» Work order:
The required output is the lines below from the line containing "Crystal & Space" to the line containing "ML-r²SCAN & 22 \\", inclusive, retyped exactly. No other lines belong in it.

» Exercise data:
- - - -

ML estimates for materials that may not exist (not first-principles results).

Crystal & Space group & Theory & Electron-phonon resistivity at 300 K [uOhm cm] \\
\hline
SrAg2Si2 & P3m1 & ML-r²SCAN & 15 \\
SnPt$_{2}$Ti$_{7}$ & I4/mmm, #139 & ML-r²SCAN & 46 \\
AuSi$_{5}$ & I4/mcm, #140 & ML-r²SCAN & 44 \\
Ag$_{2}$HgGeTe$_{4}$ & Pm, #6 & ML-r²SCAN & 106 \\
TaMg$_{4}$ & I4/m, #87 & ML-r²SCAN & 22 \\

- - - -

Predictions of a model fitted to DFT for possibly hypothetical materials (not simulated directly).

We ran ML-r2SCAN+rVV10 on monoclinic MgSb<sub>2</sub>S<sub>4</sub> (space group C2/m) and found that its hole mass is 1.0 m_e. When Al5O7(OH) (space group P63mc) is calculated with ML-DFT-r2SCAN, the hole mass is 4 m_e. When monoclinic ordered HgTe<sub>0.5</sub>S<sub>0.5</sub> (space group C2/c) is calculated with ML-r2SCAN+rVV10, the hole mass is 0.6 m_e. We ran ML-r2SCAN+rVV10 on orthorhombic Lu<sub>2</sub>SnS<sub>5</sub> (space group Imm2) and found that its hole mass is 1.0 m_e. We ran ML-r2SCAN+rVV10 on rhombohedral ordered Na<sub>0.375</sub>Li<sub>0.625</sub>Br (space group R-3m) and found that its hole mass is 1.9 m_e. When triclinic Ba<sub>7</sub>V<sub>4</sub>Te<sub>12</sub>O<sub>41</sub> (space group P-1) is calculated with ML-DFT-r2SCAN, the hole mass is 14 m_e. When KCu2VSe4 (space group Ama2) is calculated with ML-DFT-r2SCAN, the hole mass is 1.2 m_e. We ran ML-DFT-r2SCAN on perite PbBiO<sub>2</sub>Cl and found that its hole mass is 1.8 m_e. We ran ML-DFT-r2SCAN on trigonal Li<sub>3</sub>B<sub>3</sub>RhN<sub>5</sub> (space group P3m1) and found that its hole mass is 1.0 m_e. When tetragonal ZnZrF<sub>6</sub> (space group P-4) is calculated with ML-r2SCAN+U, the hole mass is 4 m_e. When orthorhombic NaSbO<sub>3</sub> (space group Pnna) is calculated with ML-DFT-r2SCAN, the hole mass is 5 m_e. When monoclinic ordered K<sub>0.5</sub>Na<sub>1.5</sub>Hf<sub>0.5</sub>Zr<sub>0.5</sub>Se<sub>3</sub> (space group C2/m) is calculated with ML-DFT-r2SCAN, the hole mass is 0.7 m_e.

- - - -

» Exercise output:
Crystal & Space group & Theory & Electron-phonon resistivity at 300 K [uOhm cm] \\
\hline
SrAg2Si2 & P3m1 & ML-r²SCAN & 15 \\
SnPt$_{2}$Ti$_{7}$ & I4/mmm, #139 & ML-r²SCAN & 46 \\
AuSi$_{5}$ & I4/mcm, #140 & ML-r²SCAN & 44 \\
Ag$_{2}$HgGeTe$_{4}$ & Pm, #6 & ML-r²SCAN & 106 \\
TaMg$_{4}$ & I4/m, #87 & ML-r²SCAN & 22 \\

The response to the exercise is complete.